■ What the task requires
Word for word, retype the first line of the records and every following line through the one containing "According to ML-r²SCAN, Sc".

-------- Records for processing --------

At the ML-r²SCAN level, Sr in the Ag matrix (T = 650 K) shows a free energy of segregation to grain boundaries of -0.89 eV.
At the ML-r²SCAN level, Be in the Ta matrix (T = 450 K) shows a free energy of segregation to grain boundaries of -1.76 eV.
According to ML-r²SCAN, Sc in the Ni matrix (T = 800 K) has a free energy of segregation to grain boundaries of -0.91 eV.
At the ML-r²SCAN level, Nb in the Ni matrix (T = 800 K) shows a free energy of segregation to grain boundaries of -0.60 eV.
At the ML-r²SCAN level, Mg in Ag at 800 K shows a free energy of segregation to grain boundaries of -0.13 eV.
At the ML-r²SCAN level, Hg in Ni at 500 K shows a free energy of segregation to grain boundaries of -0.81 eV.
At the ML-r²SCAN level, Pd in Au at 600 K shows a free energy of segregation to grain boundaries of -0.06 eV.
At the ML-r²SCAN level, Te in Al at 550 K shows a free energy of segregation to grain boundaries of -1.09 eV.
According to ML-r²SCAN, Cd in the Al matrix (T = 550 K) has a free energy of segregation to grain boundaries of -0.38 eV.
At the ML-r²SCAN level, Ba in the W matrix (T = 550 K) shows a free energy of segregation to grain boundaries of -3.08 eV.
At the ML-r²SCAN level, Rh in the Mo matrix (T = 550 K) shows a free energy of segregation to grain boundaries of -1.26 eV.
According to ML-r²SCAN, P in the Al matrix (T = 450 K) has a free energy of segregation to grain boundaries of -0.61 eV.
At the ML-r²SCAN level, Mg in Cu at 800 K shows a free energy of segregation to grain boundaries of -0.45 eV.
At the ML-r²SCAN level, O in the Cu matrix (T = 700 K) shows a free energy of segregation to grain boundaries of -0.82 eV.
According to ML-r²SCAN, La in Al at 850 K has a free energy of segregation to grain boundaries of -1.79 eV.
According to ML-r²SCAN, Li in Ti at 650 K has a free energy of segregation to grain boundaries of -0.16 eV.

--------

■ Response to this task
At the ML-r²SCAN level, Sr in the Ag matrix (T = 650 K) shows a free energy of segregation to grain boundaries of -0.89 eV.
At the ML-r²SCAN level, Be in the Ta matrix (T = 450 K) shows a free energy of segregation to grain boundaries of -1.76 eV.
According to ML-r²SCAN, Sc in the Ni matrix (T = 800 K) has a free energy of segregation to grain boundaries of -0.91 eV.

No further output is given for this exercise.